◆ **Exercise goal**:
Return each line of the listing exactly as written.

═══ Record set ═══

Simulation summary

Calculations on phosphorus at the carbon position neighboring fluorine in an interstitial position in 4H-SiC (P6$_{3}$mc, no. 186) (polytype 4H, defect charge 0, C position with 4-fold Si coordination at 1.88-1.90 Å) with DFT (r2SCAN) (remark: such values missed their lab check; the frozen core may make Si's shifts 10 to 20% too large) yield a defect-induced change in the 2p binding energy of one silicon atom 4.4 Å from the center of the defect (initial-state model, relative to the perfect crystal) of -0.24 eV and a defect-induced change in the 2p binding energy of one silicon atom 4.7 Å from the center of the defect (initial-state model, relative to the perfect crystal) of -0.20 eV.
With DFT (r2SCAN), we obtain for magnesium at the silicon position in low quartz (SiO$_{2}$) (net charge -2 e) (remark: such values missed their lab check; the frozen core may make Si's shifts 10 to 20% too large) an initial-state contribution to the Si 2p XPS binding-energy shift from the pristine crystal, averaged over 4 atoms 3.1 Å from the defect centre of -2.59 eV.
Calculations on oxygen in an interstitial position in diamond cubic Si (net charge 0 e) with DFT (r2SCAN) (remark: such values missed their lab check; one k-point can split like atoms by about 0.3 eV; the frozen core may make Si's shifts 10 to 20% too large) yield an initial-state contribution to the Si 2p XPS binding-energy shift from the pristine crystal, averaged over 2 atoms 1.6 Å from the defect centre of 0.25 eV, an initial-state contribution to the Si 2p XPS binding-energy shift from the pristine crystal, averaged over 2 atoms 3.0 Å from the defect centre of -0.20 eV, an initial-state contribution to the Si 2p XPS binding-energy shift from the pristine crystal, averaged over 2 atoms 3.1 Å from the defect centre of -0.20 eV, an initial-state contribution to the Si 2p XPS binding-energy shift from the pristine crystal, averaged over 2 atoms 3.2 Å from the defect centre of -0.17 eV, an initial-state contribution to the Si 2p XPS binding-energy shift from the pristine crystal, averaged over 6 atoms 3.9 Å from the defect centre of 0.06 eV and a defect-induced change in the 2p binding energy of one silicon atom 4.1 Å from the center of the defect (initial-state model, relative to the perfect crystal) of 0.06 eV.
With DFT (r2SCAN), we obtain for titanium at the silicon position neighboring hydrogen in an interstitial position in beta-Si$_{3}$N$_{4}$ (net charge +1 e) (remark: such values missed their lab check; the frozen core may make Si's shifts 10 to 20% too large) an initial-state ΔBE(Si 2p) w.r.t. perfect crystal (one atom at r = 2.5 Å from defect center, 3rd highest value of 3 site types at this r) of 0.54 eV, an initial-state Si 2p core-level shift (ΔBE) from pristine bulk for one atom in the shell 2.5 Å from the defect center, ranked 2nd of the shell's 3 site classes by decreasing value of 0.75 eV, a silicon 2p initial-state core-level shift (CLS) in binding energy with respect to the pristine crystal, for the one atom with the highest value among 3 inequivalent types 2.5 Å from the center of the defect of 0.83 eV, an initial-state contribution to the Si 2p XPS binding-energy shift from the pristine crystal, averaged over 2 atoms 3.3 Å from the defect centre of 0.64 eV, a defect-induced change in the 2p binding energy of one silicon atom 3.7 Å from the center of the defect (initial-state model, relative to the perfect crystal) of 0.38 eV and a defect-induced change in the 2p binding energy of one silicon atom 4.0 Å from the center of the defect (initial-state model, relative to the perfect crystal) of 0.39 eV.
Calculations on a native silicon interstitial in zinc-blende SiGe (F-43m, no. 216) (0 charge state in the ordered alloy) with DFT (r2SCAN) (remark: such values missed their lab check; one k-point can split like atoms by about 0.3 eV; the frozen core may make Si's shifts 10 to 20% too large) yield a defect-induced change in the 2p binding energy of one silicon atom 4.1 Å from the center of the defect (initial-state model, relative to the perfect crystal) of -0.09 eV and a defect-induced change in the 2p binding energy of one silicon atom 4.2 Å from the center of the defect (initial-state model, relative to the perfect crystal) of -0.07 eV.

═══

◆ **Finished task**:
Simulation summary

Calculations on phosphorus at the carbon position neighboring fluorine in an interstitial position in 4H-SiC (P6$_{3}$mc, no. 186) (polytype 4H, defect charge 0, C position with 4-fold Si coordination at 1.88-1.90 Å) with DFT (r2SCAN) (remark: such values missed their lab check; the frozen core may make Si's shifts 10 to 20% too large) yield a defect-induced change in the 2p binding energy of one silicon atom 4.4 Å from the center of the defect (initial-state model, relative to the perfect crystal) of -0.24 eV and a defect-induced change in the 2p binding energy of one silicon atom 4.7 Å from the center of the defect (initial-state model, relative to the perfect crystal) of -0.20 eV.
With DFT (r2SCAN), we obtain for magnesium at the silicon position in low quartz (SiO$_{2}$) (net charge -2 e) (remark: such values missed their lab check; the frozen core may make Si's shifts 10 to 20% too large) an initial-state contribution to the Si 2p XPS binding-energy shift from the pristine crystal, averaged over 4 atoms 3.1 Å from the defect centre of -2.59 eV.
Calculations on oxygen in an interstitial position in diamond cubic Si (net charge 0 e) with DFT (r2SCAN) (remark: such values missed their lab check; one k-point can split like atoms by about 0.3 eV; the frozen core may make Si's shifts 10 to 20% too large) yield an initial-state contribution to the Si 2p XPS binding-energy shift from the pristine crystal, averaged over 2 atoms 1.6 Å from the defect centre of 0.25 eV, an initial-state contribution to the Si 2p XPS binding-energy shift from the pristine crystal, averaged over 2 atoms 3.0 Å from the defect centre of -0.20 eV, an initial-state contribution to the Si 2p XPS binding-energy shift from the pristine crystal, averaged over 2 atoms 3.1 Å from the defect centre of -0.20 eV, an initial-state contribution to the Si 2p XPS binding-energy shift from the pristine crystal, averaged over 2 atoms 3.2 Å from the defect centre of -0.17 eV, an initial-state contribution to the Si 2p XPS binding-energy shift from the pristine crystal, averaged over 6 atoms 3.9 Å from the defect centre of 0.06 eV and a defect-induced change in the 2p binding energy of one silicon atom 4.1 Å from the center of the defect (initial-state model, relative to the perfect crystal) of 0.06 eV.
With DFT (r2SCAN), we obtain for titanium at the silicon position neighboring hydrogen in an interstitial position in beta-Si$_{3}$N$_{4}$ (net charge +1 e) (remark: such values missed their lab check; the frozen core may make Si's shifts 10 to 20% too large) an initial-state ΔBE(Si 2p) w.r.t. perfect crystal (one atom at r = 2.5 Å from defect center, 3rd highest value of 3 site types at this r) of 0.54 eV, an initial-state Si 2p core-level shift (ΔBE) from pristine bulk for one atom in the shell 2.5 Å from the defect center, ranked 2nd of the shell's 3 site classes by decreasing value of 0.75 eV, a silicon 2p initial-state core-level shift (CLS) in binding energy with respect to the pristine crystal, for the one atom with the highest value among 3 inequivalent types 2.5 Å from the center of the defect of 0.83 eV, an initial-state contribution to the Si 2p XPS binding-energy shift from the pristine crystal, averaged over 2 atoms 3.3 Å from the defect centre of 0.64 eV, a defect-induced change in the 2p binding energy of one silicon atom 3.7 Å from the center of the defect (initial-state model, relative to the perfect crystal) of 0.38 eV and a defect-induced change in the 2p binding energy of one silicon atom 4.0 Å from the center of the defect (initial-state model, relative to the perfect crystal) of 0.39 eV.
Calculations on a native silicon interstitial in zinc-blende SiGe (F-43m, no. 216) (0 charge state in the ordered alloy) with DFT (r2SCAN) (remark: such values missed their lab check; one k-point can split like atoms by about 0.3 eV; the frozen core may make Si's shifts 10 to 20% too large) yield a defect-induced change in the 2p binding energy of one silicon atom 4.1 Å from the center of the defect (initial-state model, relative to the perfect crystal) of -0.09 eV and a defect-induced change in the 2p binding energy of one silicon atom 4.2 Å from the center of the defect (initial-state model, relative to the perfect crystal) of -0.07 eV.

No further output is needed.